### [ACTION ITEM]
Set down the listing below verbatim, but only from its first line through the line containing "β-Al1.25In0.25Ga0.5O3 -0.23 eV |".

AVAILABLE RECORDS START

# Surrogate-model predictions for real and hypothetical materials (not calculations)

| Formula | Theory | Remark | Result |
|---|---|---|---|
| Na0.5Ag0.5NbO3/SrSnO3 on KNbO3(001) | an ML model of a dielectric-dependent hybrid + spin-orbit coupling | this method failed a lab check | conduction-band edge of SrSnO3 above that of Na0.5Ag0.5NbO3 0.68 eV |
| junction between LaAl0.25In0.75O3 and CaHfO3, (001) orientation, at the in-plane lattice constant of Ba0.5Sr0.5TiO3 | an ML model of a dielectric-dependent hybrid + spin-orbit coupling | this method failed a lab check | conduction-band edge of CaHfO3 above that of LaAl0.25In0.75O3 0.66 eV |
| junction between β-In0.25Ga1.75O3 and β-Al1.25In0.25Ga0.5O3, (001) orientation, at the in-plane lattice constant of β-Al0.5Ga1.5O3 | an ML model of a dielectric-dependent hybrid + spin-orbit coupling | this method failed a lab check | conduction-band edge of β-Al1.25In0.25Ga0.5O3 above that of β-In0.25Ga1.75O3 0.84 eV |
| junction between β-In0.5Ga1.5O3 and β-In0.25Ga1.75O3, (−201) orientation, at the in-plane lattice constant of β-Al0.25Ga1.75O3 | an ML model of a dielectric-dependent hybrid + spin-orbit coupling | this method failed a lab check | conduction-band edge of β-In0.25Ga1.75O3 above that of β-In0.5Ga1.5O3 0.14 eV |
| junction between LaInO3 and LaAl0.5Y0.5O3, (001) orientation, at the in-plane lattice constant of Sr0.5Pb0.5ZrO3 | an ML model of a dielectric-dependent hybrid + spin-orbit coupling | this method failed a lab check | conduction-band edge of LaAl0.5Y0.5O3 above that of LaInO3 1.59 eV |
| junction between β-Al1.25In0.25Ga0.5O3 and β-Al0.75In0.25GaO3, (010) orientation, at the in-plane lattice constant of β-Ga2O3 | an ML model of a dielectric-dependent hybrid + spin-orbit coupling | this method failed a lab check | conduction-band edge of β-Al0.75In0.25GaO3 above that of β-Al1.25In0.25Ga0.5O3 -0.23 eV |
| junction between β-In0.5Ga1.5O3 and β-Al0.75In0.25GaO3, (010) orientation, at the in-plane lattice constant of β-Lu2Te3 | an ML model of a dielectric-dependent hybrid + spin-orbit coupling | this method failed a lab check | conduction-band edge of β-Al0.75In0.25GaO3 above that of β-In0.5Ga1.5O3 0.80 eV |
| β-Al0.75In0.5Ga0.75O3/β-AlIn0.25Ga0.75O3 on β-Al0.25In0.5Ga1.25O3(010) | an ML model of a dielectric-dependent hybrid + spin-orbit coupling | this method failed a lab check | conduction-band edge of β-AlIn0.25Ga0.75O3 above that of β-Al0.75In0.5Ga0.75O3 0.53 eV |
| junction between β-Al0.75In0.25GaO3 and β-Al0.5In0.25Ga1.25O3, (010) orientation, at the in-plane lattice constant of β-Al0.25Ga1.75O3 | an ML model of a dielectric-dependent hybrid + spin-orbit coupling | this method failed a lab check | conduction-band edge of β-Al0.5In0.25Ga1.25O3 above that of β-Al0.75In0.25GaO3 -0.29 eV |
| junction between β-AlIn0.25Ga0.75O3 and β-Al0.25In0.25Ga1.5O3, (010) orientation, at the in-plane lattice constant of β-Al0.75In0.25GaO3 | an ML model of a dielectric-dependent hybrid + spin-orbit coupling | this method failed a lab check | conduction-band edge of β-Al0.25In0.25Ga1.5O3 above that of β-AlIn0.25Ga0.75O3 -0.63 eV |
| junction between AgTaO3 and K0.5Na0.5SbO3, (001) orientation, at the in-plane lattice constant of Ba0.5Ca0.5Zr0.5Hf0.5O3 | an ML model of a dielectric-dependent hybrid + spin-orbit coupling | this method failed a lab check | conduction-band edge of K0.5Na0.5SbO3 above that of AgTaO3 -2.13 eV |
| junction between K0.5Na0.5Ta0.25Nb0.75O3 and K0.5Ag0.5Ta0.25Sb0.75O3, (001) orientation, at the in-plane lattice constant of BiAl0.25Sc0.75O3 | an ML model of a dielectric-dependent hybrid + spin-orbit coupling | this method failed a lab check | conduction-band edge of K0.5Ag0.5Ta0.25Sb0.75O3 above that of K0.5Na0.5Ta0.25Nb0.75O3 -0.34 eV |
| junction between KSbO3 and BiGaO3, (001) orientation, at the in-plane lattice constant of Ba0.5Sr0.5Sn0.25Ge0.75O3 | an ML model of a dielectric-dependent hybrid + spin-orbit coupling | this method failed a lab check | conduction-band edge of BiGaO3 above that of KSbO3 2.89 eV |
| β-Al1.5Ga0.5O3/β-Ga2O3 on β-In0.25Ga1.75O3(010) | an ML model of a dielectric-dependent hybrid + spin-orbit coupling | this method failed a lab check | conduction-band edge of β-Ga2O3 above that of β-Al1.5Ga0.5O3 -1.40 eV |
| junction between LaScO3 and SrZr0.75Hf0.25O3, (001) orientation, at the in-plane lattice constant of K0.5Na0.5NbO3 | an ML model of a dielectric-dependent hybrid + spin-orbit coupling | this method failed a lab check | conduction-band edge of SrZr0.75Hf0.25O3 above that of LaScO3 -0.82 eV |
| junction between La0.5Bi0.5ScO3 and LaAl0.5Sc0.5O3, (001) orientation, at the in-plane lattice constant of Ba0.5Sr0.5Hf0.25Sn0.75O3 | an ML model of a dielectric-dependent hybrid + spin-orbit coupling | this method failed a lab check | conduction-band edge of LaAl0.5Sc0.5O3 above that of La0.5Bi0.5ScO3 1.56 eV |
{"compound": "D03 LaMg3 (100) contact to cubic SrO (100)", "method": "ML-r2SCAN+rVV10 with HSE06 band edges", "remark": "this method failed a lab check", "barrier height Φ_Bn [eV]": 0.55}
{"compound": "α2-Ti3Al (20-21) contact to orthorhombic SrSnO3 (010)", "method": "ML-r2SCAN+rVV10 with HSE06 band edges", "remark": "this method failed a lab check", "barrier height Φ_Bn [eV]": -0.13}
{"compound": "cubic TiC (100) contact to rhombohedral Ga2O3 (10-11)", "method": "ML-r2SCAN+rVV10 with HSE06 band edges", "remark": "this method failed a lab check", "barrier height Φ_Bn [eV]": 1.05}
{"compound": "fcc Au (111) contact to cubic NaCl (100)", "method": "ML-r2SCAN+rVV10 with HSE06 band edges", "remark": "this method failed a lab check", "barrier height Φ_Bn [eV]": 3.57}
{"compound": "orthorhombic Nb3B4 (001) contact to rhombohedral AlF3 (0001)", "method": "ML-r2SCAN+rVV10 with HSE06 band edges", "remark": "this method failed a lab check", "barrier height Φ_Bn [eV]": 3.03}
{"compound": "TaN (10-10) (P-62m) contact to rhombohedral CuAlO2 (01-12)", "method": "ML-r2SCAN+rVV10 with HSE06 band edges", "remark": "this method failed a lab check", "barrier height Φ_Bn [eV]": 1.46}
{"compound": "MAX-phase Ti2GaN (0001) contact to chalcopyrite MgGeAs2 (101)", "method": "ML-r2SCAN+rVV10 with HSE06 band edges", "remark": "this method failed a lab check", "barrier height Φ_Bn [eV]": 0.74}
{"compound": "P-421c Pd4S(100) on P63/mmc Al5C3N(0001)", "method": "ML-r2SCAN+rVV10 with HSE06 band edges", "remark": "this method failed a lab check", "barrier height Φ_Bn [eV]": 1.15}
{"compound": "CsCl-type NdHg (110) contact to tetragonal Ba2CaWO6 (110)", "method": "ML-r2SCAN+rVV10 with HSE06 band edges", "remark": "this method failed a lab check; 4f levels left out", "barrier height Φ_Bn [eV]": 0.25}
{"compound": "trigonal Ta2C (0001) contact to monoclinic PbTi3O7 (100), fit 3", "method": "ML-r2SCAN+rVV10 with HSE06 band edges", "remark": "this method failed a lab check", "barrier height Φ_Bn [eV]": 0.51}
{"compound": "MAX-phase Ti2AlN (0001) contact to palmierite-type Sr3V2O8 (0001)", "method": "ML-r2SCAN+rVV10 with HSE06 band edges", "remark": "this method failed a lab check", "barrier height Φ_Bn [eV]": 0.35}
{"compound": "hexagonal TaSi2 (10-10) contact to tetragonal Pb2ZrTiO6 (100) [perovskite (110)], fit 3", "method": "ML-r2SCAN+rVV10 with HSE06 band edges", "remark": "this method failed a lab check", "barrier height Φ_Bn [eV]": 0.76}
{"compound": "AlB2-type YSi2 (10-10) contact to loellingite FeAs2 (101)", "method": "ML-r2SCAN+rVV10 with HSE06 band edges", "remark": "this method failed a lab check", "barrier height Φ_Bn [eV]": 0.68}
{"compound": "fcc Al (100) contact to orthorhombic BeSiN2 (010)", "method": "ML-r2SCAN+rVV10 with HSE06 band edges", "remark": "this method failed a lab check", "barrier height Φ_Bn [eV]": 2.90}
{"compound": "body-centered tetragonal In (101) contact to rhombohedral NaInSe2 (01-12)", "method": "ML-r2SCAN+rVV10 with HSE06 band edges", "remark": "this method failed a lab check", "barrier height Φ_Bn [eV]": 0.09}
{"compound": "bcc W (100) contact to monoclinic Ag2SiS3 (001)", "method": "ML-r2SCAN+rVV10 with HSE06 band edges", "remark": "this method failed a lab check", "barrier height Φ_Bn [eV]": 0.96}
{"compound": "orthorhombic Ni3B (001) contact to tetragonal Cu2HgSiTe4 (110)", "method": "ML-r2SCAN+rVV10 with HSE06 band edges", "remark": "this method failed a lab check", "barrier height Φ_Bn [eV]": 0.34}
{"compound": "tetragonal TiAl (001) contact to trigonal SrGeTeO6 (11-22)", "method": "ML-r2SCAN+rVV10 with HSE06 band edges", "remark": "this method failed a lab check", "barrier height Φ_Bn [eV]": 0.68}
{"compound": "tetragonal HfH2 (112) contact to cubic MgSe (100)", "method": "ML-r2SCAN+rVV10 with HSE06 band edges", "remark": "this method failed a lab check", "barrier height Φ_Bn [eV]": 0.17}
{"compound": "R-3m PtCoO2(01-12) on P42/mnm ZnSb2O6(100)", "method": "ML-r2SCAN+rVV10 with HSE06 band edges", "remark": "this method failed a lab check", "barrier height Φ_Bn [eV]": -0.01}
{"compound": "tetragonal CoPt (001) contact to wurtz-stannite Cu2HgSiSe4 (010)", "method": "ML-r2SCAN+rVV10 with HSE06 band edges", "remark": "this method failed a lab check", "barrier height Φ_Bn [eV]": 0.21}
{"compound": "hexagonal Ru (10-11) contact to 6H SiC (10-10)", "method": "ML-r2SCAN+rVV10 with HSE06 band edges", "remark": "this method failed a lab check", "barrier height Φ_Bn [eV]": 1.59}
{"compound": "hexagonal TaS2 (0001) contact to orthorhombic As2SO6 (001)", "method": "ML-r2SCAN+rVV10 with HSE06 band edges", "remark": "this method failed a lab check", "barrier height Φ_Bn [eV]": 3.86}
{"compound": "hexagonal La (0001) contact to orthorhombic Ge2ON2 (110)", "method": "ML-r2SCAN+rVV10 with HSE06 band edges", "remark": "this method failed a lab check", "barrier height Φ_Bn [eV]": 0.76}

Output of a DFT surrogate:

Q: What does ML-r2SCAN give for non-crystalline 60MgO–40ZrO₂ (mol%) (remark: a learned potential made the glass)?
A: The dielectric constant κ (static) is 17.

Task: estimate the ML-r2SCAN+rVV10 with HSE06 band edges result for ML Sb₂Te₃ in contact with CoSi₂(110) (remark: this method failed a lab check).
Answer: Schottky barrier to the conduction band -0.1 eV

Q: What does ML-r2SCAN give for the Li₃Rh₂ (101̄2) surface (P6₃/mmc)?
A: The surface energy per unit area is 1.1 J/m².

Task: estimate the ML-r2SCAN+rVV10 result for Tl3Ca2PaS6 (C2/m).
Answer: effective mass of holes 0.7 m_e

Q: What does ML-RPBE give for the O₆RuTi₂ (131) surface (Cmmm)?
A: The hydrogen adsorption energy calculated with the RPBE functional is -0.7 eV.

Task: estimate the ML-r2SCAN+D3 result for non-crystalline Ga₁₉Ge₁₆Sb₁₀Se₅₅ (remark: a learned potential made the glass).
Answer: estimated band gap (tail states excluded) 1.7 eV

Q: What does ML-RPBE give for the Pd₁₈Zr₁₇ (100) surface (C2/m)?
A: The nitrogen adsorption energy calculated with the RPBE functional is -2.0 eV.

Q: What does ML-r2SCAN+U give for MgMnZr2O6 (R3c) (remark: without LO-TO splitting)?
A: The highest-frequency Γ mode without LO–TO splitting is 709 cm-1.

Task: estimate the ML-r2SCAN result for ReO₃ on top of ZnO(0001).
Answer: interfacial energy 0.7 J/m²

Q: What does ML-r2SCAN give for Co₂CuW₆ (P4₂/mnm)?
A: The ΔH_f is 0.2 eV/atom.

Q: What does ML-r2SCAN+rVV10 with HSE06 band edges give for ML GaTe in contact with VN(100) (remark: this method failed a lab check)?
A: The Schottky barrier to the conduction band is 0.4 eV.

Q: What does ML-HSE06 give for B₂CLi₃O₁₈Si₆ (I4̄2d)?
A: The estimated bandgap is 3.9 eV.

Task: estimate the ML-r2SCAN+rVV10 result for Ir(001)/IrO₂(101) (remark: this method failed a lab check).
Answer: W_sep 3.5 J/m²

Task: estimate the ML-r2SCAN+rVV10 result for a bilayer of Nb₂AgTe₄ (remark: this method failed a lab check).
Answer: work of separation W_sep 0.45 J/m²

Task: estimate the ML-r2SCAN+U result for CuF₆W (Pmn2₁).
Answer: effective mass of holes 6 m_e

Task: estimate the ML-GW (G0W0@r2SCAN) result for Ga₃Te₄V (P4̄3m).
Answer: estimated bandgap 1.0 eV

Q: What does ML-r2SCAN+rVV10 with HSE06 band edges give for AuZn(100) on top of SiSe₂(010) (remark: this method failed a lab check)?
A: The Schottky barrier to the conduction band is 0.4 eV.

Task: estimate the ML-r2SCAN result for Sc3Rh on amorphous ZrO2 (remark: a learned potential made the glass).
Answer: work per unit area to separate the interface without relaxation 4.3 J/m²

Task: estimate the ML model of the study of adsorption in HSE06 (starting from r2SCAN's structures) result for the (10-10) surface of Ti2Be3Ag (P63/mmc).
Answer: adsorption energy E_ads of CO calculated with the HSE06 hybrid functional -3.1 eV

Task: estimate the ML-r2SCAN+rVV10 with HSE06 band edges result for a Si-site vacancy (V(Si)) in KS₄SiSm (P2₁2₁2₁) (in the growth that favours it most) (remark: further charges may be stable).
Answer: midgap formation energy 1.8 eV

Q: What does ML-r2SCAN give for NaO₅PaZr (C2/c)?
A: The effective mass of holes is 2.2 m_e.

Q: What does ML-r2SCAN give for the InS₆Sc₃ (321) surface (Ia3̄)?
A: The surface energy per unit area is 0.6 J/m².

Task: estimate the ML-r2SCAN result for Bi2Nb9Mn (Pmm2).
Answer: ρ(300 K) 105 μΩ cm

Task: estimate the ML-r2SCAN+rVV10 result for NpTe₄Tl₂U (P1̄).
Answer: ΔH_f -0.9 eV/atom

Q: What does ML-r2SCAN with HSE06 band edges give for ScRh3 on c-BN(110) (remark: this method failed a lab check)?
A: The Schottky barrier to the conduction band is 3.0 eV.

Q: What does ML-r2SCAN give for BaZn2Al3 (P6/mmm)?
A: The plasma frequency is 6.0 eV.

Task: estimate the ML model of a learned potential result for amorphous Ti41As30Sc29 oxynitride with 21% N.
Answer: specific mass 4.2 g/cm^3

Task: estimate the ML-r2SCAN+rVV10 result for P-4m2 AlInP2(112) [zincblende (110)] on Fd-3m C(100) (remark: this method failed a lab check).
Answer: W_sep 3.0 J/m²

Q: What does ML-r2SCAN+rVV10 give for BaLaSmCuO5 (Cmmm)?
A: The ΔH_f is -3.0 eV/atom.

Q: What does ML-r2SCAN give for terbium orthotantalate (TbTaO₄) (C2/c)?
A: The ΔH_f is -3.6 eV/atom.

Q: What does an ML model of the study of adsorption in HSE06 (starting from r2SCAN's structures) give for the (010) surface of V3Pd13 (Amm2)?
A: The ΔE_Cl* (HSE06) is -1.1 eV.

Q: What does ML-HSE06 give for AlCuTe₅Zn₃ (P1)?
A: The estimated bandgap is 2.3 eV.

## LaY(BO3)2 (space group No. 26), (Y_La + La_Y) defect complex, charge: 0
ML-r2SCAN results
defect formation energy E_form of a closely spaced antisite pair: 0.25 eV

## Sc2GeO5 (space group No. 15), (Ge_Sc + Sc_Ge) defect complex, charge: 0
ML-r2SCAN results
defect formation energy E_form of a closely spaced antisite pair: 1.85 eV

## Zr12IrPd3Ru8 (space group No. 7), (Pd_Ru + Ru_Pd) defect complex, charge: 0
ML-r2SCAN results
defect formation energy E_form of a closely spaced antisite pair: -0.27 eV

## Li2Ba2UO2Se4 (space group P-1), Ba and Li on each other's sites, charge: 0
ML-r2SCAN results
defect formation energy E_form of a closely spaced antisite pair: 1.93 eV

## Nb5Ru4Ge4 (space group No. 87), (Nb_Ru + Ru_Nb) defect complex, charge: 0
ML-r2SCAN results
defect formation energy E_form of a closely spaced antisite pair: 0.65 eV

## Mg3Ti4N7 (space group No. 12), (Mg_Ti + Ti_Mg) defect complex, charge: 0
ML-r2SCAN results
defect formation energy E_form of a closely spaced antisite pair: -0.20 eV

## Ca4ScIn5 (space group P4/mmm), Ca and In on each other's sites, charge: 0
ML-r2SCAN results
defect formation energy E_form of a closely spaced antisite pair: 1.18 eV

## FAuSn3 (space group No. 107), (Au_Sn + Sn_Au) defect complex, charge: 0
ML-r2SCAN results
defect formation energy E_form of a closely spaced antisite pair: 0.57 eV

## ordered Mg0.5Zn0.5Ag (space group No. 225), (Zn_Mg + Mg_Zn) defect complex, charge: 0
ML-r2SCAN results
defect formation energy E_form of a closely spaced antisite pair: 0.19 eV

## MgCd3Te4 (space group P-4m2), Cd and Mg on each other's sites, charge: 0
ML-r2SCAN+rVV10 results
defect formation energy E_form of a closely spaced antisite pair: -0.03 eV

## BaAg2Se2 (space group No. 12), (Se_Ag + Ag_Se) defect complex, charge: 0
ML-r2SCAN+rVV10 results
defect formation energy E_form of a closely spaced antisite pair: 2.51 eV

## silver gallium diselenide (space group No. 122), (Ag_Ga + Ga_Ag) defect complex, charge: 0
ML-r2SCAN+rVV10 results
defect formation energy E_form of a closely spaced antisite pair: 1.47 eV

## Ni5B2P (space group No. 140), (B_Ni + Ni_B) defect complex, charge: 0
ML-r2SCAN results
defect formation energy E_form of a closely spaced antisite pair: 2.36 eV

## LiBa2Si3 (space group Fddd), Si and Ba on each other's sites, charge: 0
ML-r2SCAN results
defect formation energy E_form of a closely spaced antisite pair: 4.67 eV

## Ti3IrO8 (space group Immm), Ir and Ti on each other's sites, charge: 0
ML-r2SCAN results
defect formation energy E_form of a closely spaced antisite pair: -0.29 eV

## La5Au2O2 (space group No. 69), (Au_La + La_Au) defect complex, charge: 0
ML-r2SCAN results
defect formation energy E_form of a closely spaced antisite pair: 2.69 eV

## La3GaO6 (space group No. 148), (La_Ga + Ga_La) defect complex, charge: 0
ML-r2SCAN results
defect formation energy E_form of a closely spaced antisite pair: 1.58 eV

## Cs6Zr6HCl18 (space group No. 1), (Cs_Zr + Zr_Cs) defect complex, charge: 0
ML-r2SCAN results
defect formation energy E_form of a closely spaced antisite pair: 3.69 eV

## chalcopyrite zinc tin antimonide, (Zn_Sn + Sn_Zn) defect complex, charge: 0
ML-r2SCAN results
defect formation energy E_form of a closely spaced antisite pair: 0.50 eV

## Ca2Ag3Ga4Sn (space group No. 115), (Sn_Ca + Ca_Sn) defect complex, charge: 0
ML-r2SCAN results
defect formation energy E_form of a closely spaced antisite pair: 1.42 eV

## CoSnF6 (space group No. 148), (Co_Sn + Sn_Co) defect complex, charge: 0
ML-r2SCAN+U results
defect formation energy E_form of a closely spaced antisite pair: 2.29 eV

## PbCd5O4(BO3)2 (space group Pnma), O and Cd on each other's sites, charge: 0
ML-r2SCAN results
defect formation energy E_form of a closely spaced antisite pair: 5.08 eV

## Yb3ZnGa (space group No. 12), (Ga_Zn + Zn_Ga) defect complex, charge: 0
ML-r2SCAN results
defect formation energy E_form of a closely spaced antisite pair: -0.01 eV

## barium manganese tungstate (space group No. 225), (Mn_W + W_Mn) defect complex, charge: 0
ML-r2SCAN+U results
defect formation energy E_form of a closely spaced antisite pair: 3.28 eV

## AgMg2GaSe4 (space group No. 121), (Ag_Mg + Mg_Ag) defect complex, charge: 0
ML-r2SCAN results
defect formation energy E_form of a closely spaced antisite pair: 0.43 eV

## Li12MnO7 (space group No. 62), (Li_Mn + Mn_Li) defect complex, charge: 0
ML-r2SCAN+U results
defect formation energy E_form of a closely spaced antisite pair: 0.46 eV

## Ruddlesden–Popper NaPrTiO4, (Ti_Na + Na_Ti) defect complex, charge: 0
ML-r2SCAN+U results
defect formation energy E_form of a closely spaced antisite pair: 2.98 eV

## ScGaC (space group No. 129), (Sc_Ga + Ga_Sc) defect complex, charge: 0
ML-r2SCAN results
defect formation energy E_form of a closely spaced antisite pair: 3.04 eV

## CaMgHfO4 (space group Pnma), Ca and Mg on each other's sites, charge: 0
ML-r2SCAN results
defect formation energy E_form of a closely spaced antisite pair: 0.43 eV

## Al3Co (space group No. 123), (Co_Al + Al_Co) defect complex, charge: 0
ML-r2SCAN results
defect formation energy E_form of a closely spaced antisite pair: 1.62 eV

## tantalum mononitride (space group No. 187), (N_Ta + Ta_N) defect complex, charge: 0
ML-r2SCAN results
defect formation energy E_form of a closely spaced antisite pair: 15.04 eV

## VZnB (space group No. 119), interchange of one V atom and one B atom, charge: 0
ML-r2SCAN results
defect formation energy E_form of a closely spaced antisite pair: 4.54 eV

AVAILABLE RECORDS END

### [TASK RESPONSE]
# Surrogate-model predictions for real and hypothetical materials (not calculations)

| Formula | Theory | Remark | Result |
|---|---|---|---|
| Na0.5Ag0.5NbO3/SrSnO3 on KNbO3(001) | an ML model of a dielectric-dependent hybrid + spin-orbit coupling | this method failed a lab check | conduction-band edge of SrSnO3 above that of Na0.5Ag0.5NbO3 0.68 eV |
| junction between LaAl0.25In0.75O3 and CaHfO3, (001) orientation, at the in-plane lattice constant of Ba0.5Sr0.5TiO3 | an ML model of a dielectric-dependent hybrid + spin-orbit coupling | this method failed a lab check | conduction-band edge of CaHfO3 above that of LaAl0.25In0.75O3 0.66 eV |
| junction between β-In0.25Ga1.75O3 and β-Al1.25In0.25Ga0.5O3, (001) orientation, at the in-plane lattice constant of β-Al0.5Ga1.5O3 | an ML model of a dielectric-dependent hybrid + spin-orbit coupling | this method failed a lab check | conduction-band edge of β-Al1.25In0.25Ga0.5O3 above that of β-In0.25Ga1.75O3 0.84 eV |
| junction between β-In0.5Ga1.5O3 and β-In0.25Ga1.75O3, (−201) orientation, at the in-plane lattice constant of β-Al0.25Ga1.75O3 | an ML model of a dielectric-dependent hybrid + spin-orbit coupling | this method failed a lab check | conduction-band edge of β-In0.25Ga1.75O3 above that of β-In0.5Ga1.5O3 0.14 eV |
| junction between LaInO3 and LaAl0.5Y0.5O3, (001) orientation, at the in-plane lattice constant of Sr0.5Pb0.5ZrO3 | an ML model of a dielectric-dependent hybrid + spin-orbit coupling | this method failed a lab check | conduction-band edge of LaAl0.5Y0.5O3 above that of LaInO3 1.59 eV |
| junction between β-Al1.25In0.25Ga0.5O3 and β-Al0.75In0.25GaO3, (010) orientation, at the in-plane lattice constant of β-Ga2O3 | an ML model of a dielectric-dependent hybrid + spin-orbit coupling | this method failed a lab check | conduction-band edge of β-Al0.75In0.25GaO3 above that of β-Al1.25In0.25Ga0.5O3 -0.23 eV |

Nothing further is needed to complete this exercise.